== Work to complete ==
Nothing but an exact repeat of the entries below should appear in your answer.

Start of Provided data

isolated system of one neutral nickel atom and one neutral xenon atom, in the lowest electronic state located | scalar-relativistic r2SCAN | E_HOMO at R = 0.7 Å: -1.67 eV | E_HOMO at R = 0.8 Å: -3.55 eV | E_HOMO at R = 0.9 Å: -4.97 eV | E_HOMO at R = 1 Å: -5.17 eV | E_HOMO at R = 1.1 Å: -5.68 eV | E_HOMO at R = 1.2 Å: -6.51 eV
4H-SiC (space group P63mc), Nb on Si's site, on the quasi-cubic site of Si, net spin 0 μB at charge +1 and 1 μB at charge 0 | r2SCAN (remark: such barriers missed their lab check, and real ones can be far lower) | classical barrier for electron capture at charge state +1 (configuration-coordinate diagram): 0.28 eV | Eb (Marcus), electron capture, q = +1: 0.18 eV | classical activation energy for hole capture at charge 0, from the CC diagram: 1.51 eV | Eb (Marcus), hole capture, q = 0: 1.60 eV
diamond (carbon), Si_C–H_i complex, charge -1, atom: C with 3 C at 1.49 to 1.54 Å and 1 Si at 1.74 Å, 1.7 Å from the defect | PBEsol ΔSCF on r2SCAN geometries (remark: such values missed their lab check) | C 1s core-level binding energy shift from the defect-free crystal: -2.56 eV
gas-phase bond cleavage in WSF⁻ yielding WF + S⁻ | ωB97M-V//ωB97X-D3(BJ) (remark: not checked against measurements; a ground state's spin is unsure) | 0 K dissociation energy: 5.61 eV
Gd,Ge-codoped polar orthorhombic (Pca2_1) ZrO2 with Gd on 12.5% and Ge on 6.25% of the cation sites and compensating vacancies on 3.12% of the O sites, cell and ions relaxed to zero stress, single Zr26Gd4Ge2O62 SQS cell | r2SCAN+rVV10 (remark: the polar phase is strongly distorted) | effective number of nearest neighbors of O: 3.1 | average length of bonds to O: 2.111 Å
N substituted for one Mo atom 2.3 Å beneath the Mo/Si-terminated tetragonal MoSi2(110) surface, N moves off-site on relaxation | RPBE on rescaled rev-vdW-DF2 geometries (remark: the same calculation in rev-vdW-DF2 missed its lab check on pure metals; metastable, as the impurity lies over 1 eV lower away from the site) | ΔE_sub (N from NH3(g) − 3/2 H2(g), Mo to Mo(s)): 5.32 eV | impurity segregation energy, E(this site) − E(same site type 4.6 Å deep): -0.09 eV
the gas-phase dissociative electron attachment e⁻ + SbH2 → SbH + H⁻ | B2GP-PLYP-D3(BJ)//ωB97X-D3(BJ) (remark: not checked against measurements) | Eth (thermochemical, 0 K): 2.03 eV
low quartz (silicon dioxide), C_Si–O_i complex, charge +1, C1 symmetry, local vibrational mode: the 2nd highest of 2 | r2SCAN (remark: its lab check passed, but had no case like this) | harmonic isotope shift ν(¹³C) − ν(¹²C) for substitution of the defect C atom: -39.1 cm-1
CH3CCHC(CH2)O adsorbed on the Mo(321) surface | optB88-vdW//rev-vdW-DF2 (remark: the same calculation in rev-vdW-DF2 missed its lab check) | ΔEf (vs. CH4(g), H2O(g), H2(g)): 2.68 eV
aluminum-doped HfO2, antipolar orthorhombic phase (Pbca), 6.25% of cation sites doped, 1.56% of oxygen sites vacant as compensation, coherent with the (001) plane of the polar phase at -1% biaxial strain, in its own most stable orientation, one SQS supercell (Hf30Al2O63) | PBEsol (remark: not checked against measurements) | total energy relative to the ferroelectric orthorhombic (Pca2_1) film: -6.7 meV per formula unit
surface reaction CH3C(O)NCH* + O* ⟶ CH3C(O)NC* + OH* on the Cu(111) slab | harmonic transition-state theory on rev-vdW-DF2 (remark: this method missed its lab check on barriers) | log10(kf/s⁻¹) at 200 °C, per site at unit coverages: 7.4 | log10(kf/s⁻¹) at 300 °C, per site at unit coverages: 8.6 | log10(kf/s⁻¹) at 400 °C, per site at unit coverages: 9.4 | log10 of the reverse reaction rate per site in s⁻¹ at unit coverages and 300 °C: 2.8
TeO(OH)⁻ formation through loss of neutral OH in DEA to gaseous TeO(OH)2 | CCSD(T)//ωB97X-D3(BJ) (remark: not checked against measurements) | Eth (thermochemical, 0 K): 1.57 eV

End of Provided data

== Answer section ==
isolated system of one neutral nickel atom and one neutral xenon atom, in the lowest electronic state located | scalar-relativistic r2SCAN | E_HOMO at R = 0.7 Å: -1.67 eV | E_HOMO at R = 0.8 Å: -3.55 eV | E_HOMO at R = 0.9 Å: -4.97 eV | E_HOMO at R = 1 Å: -5.17 eV | E_HOMO at R = 1.1 Å: -5.68 eV | E_HOMO at R = 1.2 Å: -6.51 eV
4H-SiC (space group P63mc), Nb on Si's site, on the quasi-cubic site of Si, net spin 0 μB at charge +1 and 1 μB at charge 0 | r2SCAN (remark: such barriers missed their lab check, and real ones can be far lower) | classical barrier for electron capture at charge state +1 (configuration-coordinate diagram): 0.28 eV | Eb (Marcus), electron capture, q = +1: 0.18 eV | classical activation energy for hole capture at charge 0, from the CC diagram: 1.51 eV | Eb (Marcus), hole capture, q = 0: 1.60 eV
diamond (carbon), Si_C–H_i complex, charge -1, atom: C with 3 C at 1.49 to 1.54 Å and 1 Si at 1.74 Å, 1.7 Å from the defect | PBEsol ΔSCF on r2SCAN geometries (remark: such values missed their lab check) | C 1s core-level binding energy shift from the defect-free crystal: -2.56 eV
gas-phase bond cleavage in WSF⁻ yielding WF + S⁻ | ωB97M-V//ωB97X-D3(BJ) (remark: not checked against measurements; a ground state's spin is unsure) | 0 K dissociation energy: 5.61 eV
Gd,Ge-codoped polar orthorhombic (Pca2_1) ZrO2 with Gd on 12.5% and Ge on 6.25% of the cation sites and compensating vacancies on 3.12% of the O sites, cell and ions relaxed to zero stress, single Zr26Gd4Ge2O62 SQS cell | r2SCAN+rVV10 (remark: the polar phase is strongly distorted) | effective number of nearest neighbors of O: 3.1 | average length of bonds to O: 2.111 Å
N substituted for one Mo atom 2.3 Å beneath the Mo/Si-terminated tetragonal MoSi2(110) surface, N moves off-site on relaxation | RPBE on rescaled rev-vdW-DF2 geometries (remark: the same calculation in rev-vdW-DF2 missed its lab check on pure metals; metastable, as the impurity lies over 1 eV lower away from the site) | ΔE_sub (N from NH3(g) − 3/2 H2(g), Mo to Mo(s)): 5.32 eV | impurity segregation energy, E(this site) − E(same site type 4.6 Å deep): -0.09 eV
the gas-phase dissociative electron attachment e⁻ + SbH2 → SbH + H⁻ | B2GP-PLYP-D3(BJ)//ωB97X-D3(BJ) (remark: not checked against measurements) | Eth (thermochemical, 0 K): 2.03 eV
low quartz (silicon dioxide), C_Si–O_i complex, charge +1, C1 symmetry, local vibrational mode: the 2nd highest of 2 | r2SCAN (remark: its lab check passed, but had no case like this) | harmonic isotope shift ν(¹³C) − ν(¹²C) for substitution of the defect C atom: -39.1 cm-1
CH3CCHC(CH2)O adsorbed on the Mo(321) surface | optB88-vdW//rev-vdW-DF2 (remark: the same calculation in rev-vdW-DF2 missed its lab check) | ΔEf (vs. CH4(g), H2O(g), H2(g)): 2.68 eV
aluminum-doped HfO2, antipolar orthorhombic phase (Pbca), 6.25% of cation sites doped, 1.56% of oxygen sites vacant as compensation, coherent with the (001) plane of the polar phase at -1% biaxial strain, in its own most stable orientation, one SQS supercell (Hf30Al2O63) | PBEsol (remark: not checked against measurements) | total energy relative to the ferroelectric orthorhombic (Pca2_1) film: -6.7 meV per formula unit
surface reaction CH3C(O)NCH* + O* ⟶ CH3C(O)NC* + OH* on the Cu(111) slab | harmonic transition-state theory on rev-vdW-DF2 (remark: this method missed its lab check on barriers) | log10(kf/s⁻¹) at 200 °C, per site at unit coverages: 7.4 | log10(kf/s⁻¹) at 300 °C, per site at unit coverages: 8.6 | log10(kf/s⁻¹) at 400 °C, per site at unit coverages: 9.4 | log10 of the reverse reaction rate per site in s⁻¹ at unit coverages and 300 °C: 2.8
TeO(OH)⁻ formation through loss of neutral OH in DEA to gaseous TeO(OH)2 | CCSD(T)//ωB97X-D3(BJ) (remark: not checked against measurements) | Eth (thermochemical, 0 K): 1.57 eV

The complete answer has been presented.